> _TASK OBJECTIVE_
In the material below, find the line with "6. In₃GaSe₃S, 2D" and the line with "8. HfZrTi2O8 (space", then output those two lines and every line between them, exactly.
SUPPLIED INFORMATION: Begin
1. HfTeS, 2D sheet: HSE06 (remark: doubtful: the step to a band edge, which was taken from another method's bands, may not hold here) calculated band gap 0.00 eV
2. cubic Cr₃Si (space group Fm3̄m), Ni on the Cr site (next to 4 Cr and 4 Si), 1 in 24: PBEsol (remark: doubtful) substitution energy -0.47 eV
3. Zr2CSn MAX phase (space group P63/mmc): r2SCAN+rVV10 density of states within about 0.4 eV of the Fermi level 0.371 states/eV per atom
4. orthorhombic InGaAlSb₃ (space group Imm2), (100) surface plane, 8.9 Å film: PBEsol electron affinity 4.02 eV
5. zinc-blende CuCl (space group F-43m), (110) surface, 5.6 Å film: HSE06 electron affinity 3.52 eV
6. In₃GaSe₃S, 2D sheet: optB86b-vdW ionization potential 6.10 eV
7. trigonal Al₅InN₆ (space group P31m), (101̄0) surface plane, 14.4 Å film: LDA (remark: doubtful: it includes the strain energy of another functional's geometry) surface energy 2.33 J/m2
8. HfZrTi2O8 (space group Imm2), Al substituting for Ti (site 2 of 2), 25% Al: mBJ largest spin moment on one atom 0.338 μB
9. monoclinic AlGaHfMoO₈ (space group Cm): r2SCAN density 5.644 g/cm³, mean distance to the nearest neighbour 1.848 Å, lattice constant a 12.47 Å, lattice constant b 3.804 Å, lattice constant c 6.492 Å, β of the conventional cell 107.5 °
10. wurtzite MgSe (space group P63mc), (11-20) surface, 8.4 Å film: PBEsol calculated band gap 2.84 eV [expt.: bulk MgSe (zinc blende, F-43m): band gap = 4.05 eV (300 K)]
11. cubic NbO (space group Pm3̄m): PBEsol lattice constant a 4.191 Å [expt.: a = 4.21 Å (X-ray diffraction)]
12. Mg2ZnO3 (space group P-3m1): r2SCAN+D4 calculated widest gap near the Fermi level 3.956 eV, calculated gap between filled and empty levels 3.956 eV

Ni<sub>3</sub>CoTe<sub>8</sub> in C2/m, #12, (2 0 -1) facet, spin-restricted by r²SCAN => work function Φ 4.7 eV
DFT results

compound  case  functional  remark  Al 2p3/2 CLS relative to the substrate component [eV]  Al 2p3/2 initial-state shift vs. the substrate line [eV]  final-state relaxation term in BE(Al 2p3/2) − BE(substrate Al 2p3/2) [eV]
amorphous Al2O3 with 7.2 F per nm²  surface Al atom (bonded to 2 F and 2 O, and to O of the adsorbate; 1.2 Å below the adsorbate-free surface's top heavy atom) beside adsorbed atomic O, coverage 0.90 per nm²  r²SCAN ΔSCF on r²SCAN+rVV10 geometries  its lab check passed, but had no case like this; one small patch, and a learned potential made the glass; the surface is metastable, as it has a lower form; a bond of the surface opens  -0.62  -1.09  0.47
SUPPLIED INFORMATION: End
> _SOLUTION_
6. In₃GaSe₃S, 2D sheet: optB86b-vdW ionization potential 6.10 eV
7. trigonal Al₅InN₆ (space group P31m), (101̄0) surface plane, 14.4 Å film: LDA (remark: doubtful: it includes the strain energy of another functional's geometry) surface energy 2.33 J/m2
8. HfZrTi2O8 (space group Imm2), Al substituting for Ti (site 2 of 2), 25% Al: mBJ largest spin moment on one atom 0.338 μB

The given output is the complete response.